▶ WORK REQUEST
When you find the line with "Al,F-codoped polar orthorhombic" among the records below, reproduce it and each line after it exactly, ending with the line with "Ag2GeS3 in Cc, (010)".

--- PROVIDED MATERIAL Enclosed Below ---

{"compound": "a single Mo adatom on Cu(100) with Pd in a quarter of its top layer", "method": "DFT (PBEsol)", "remark": "the same calculation in r2SCAN+rVV10 missed its lab check on metal adatoms; the added element's arrangement is assumed", "adatom binding energy relative to the free atom (negative = bound) [eV]": -3.282}
{"compound": "a single Mo adatom on Ru(0001) under 1.5% of biaxial compression", "method": "DFT (PBEsol)", "remark": "the same calculation in r2SCAN+rVV10 missed its lab check on metal adatoms", "adatom binding energy relative to the free atom (negative = bound) [eV]": -5.995}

Calculated properties

compound  case  method  remark  mean optical permittivity
tetragonal-phase ZrO2 (P42/nmc) with substitutional nitrogen on 3.12% of the anion sublattice and 1.56% of oxygen sites left empty as compensating vacancies  lattice-matched to the (001) plane of the polar phase at -2% biaxial strain, in its own lowest-energy orientation, Zr32O61N2 supercell  r2SCAN+rVV10  not checked against measurements  5.21
ZrO2, tetragonal, S.G. P42/nmc, cation sites 12.5% Sc and 12.5% Nb  0 GPa, Zr24Sc4Nb4O64 quasirandom supercell, single configuration  r2SCAN meta-GGA  not checked against measurements  5.14
Zn-doped m-Hf0.5Zr0.5O2 (P21/c), 6.25 cat% Zn, with 3.12% compensating O vacancies  0 GPa, Hf15Zr15Zn2O62 quasirandom supercell, single configuration  DFT (PBEsol)  not checked against measurements  5.03
ZrO2 in the tetragonal P42/nmc phase with 18.8% silicon substitution on the cation sublattice  0 GPa, Zr26Si6O64 quasirandom supercell, single configuration  HSE06 hybrid DFT  not checked against measurements; the tetragonal cell is distorted, and is tetragonal only on average  4.40
polar orthorhombic (Pca21) Hf0.5Zr0.5O2 with Al on 6.25% of the cation sites and compensating vacancies on 1.56% of the O sites  0 GPa, Hf15Zr15Al2O63 quasirandom supercell, single configuration  r2SCAN meta-GGA  not checked against measurements  4.76
ZrO2 in the tetragonal P42/nmc phase with 6.25% germanium substitution on the cation sublattice  0 GPa, Zr30Ge2O64 quasirandom supercell, single configuration  r2SCAN meta-GGA  not checked against measurements  5.01
HfO2 in the tetragonal P42/nmc phase with 3.12% tin substitution on the cation sublattice  0 GPa, Hf31SnO64 quasirandom supercell, single configuration  HSE06 hybrid DFT  not checked against measurements  4.45
12.5 cat.% Al + 6.25 cat.% Ce co-doped tetragonal Hf0.5Zr0.5O2 (P42/nmc) with compensating O vacancies on 3.12% of O sites  0 GPa, Hf13Zr13Al4Ce2O62 quasirandom supercell, single configuration  r2SCAN+rVV10  not checked against measurements; the tetragonal cell is distorted, and is tetragonal only on average  4.78
monoclinic (P21/c) HfO2 with Lu on 6.25% of the cation sites and compensating vacancies on 1.56% of the O sites  stress-free, one quasi-random Hf30Lu2O63 cell  r2SCAN meta-GGA  not checked against measurements  4.49
Ga-doped tetragonal (P42/nmc) HfO2 with Ga on 18.8% of cation sites and compensating vacancies on 4.69% of O sites  0 GPa, Hf26Ga6O61 quasirandom supercell, single configuration  DFT (PBEsol)  not checked against measurements; the tetragonal cell is distorted, and is tetragonal only on average  4.90
Al,F-codoped polar orthorhombic ZrO2 (Pca2₁) with Al on 6.25% of cation sites and F on 3.12% of anion sites  0 GPa, Zr30Al2O62F2 quasirandom supercell, single configuration  r2SCAN meta-GGA  not checked against measurements  4.86
Nd-doped tetragonal (P42/nmc) HfO2 with Nd on 18.8% of cation sites and compensating vacancies on 4.69% of O sites  0 GPa, Hf26Nd6O61 quasirandom supercell, single configuration  r2SCAN+rVV10  not checked against measurements; the tetragonal cell is distorted, and is tetragonal only on average; nearer to cubic than to tetragonal  4.64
Computed values

Ag2SiS3 in P21/c, (100) surface, ending in Ag over S, from the bulk band edges by r2SCAN -> ionization energy 5.7 eV
Sr3ZnO4 (221) in Cmmm, O-terminated, with 2 Sr beneath, from the bulk band edges by r2SCAN -> ionization energy 3.8 eV
Ag2GeS3 in Cc, (010) surface, ending in S over GeS, from the bulk band edges by r2SCAN -> ionization energy 5.6 eV
Ag2PtF6 (01-12) in R-3, F-terminated, with Ag beneath, from the bulk band edges by HSE06 -> ionization energy 9.1 eV
In2GeSe4 in C2/m, (201) surface, ending in Se over Se and In, from the bulk band edges by r2SCAN+rVV10 -> ionization energy 5.0 eV
Cu3GaAl2Se6 (111) in C2, terminated by 3 Se, with Ga2Al, 3 Se and 3 Al beneath, from the bulk band edges by HSE06 -> ionization energy 5.9 eV
BaSrCa2Se4 (111) in P2/m, BaSrCa2Se4-terminated, with BaSrCa2Se4 beneath, from the bulk band edges by HSE06 -> ionization energy 5.0 eV
Ba2CaV2O8 in R-3m, (01-12) surface, ending in O over Ba, from the bulk band edges by HSE06 -> ionization energy 7.4 eV
Ag2Ga2Te3Se (110) in C2, Ag-terminated, with Te beneath, from the bulk band edges by r2SCAN+rVV10 -> ionization energy 5.0 eV
CuMg2AlSe4 in I-42m, (110) surface, ending in CuAlSe2 over Mg2Se2, from the bulk band edges by HSE06 -> ionization energy 6.3 eV
NiV4S8 in C2/m, (001) surface, ending in S over S and 2 V, from the bulk band edges by r2SCAN -> ionization energy 6.1 eV
AgCuIn2Te2Se2 (110) in C2, Te-terminated, with In beneath, from the bulk band edges by r2SCAN+rVV10 -> ionization energy 5.1 eV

--- End of Enclosed PROVIDED MATERIAL ---

▶ TASK OUTPUT
Al,F-codoped polar orthorhombic ZrO2 (Pca2₁) with Al on 6.25% of cation sites and F on 3.12% of anion sites  0 GPa, Zr30Al2O62F2 quasirandom supercell, single configuration  r2SCAN meta-GGA  not checked against measurements  4.86
Nd-doped tetragonal (P42/nmc) HfO2 with Nd on 18.8% of cation sites and compensating vacancies on 4.69% of O sites  0 GPa, Hf26Nd6O61 quasirandom supercell, single configuration  r2SCAN+rVV10  not checked against measurements; the tetragonal cell is distorted, and is tetragonal only on average; nearer to cubic than to tetragonal  4.64
Computed values

Ag2SiS3 in P21/c, (100) surface, ending in Ag over S, from the bulk band edges by r2SCAN -> ionization energy 5.7 eV
Sr3ZnO4 (221) in Cmmm, O-terminated, with 2 Sr beneath, from the bulk band edges by r2SCAN -> ionization energy 3.8 eV
Ag2GeS3 in Cc, (010) surface, ending in S over GeS, from the bulk band edges by r2SCAN -> ionization energy 5.6 eV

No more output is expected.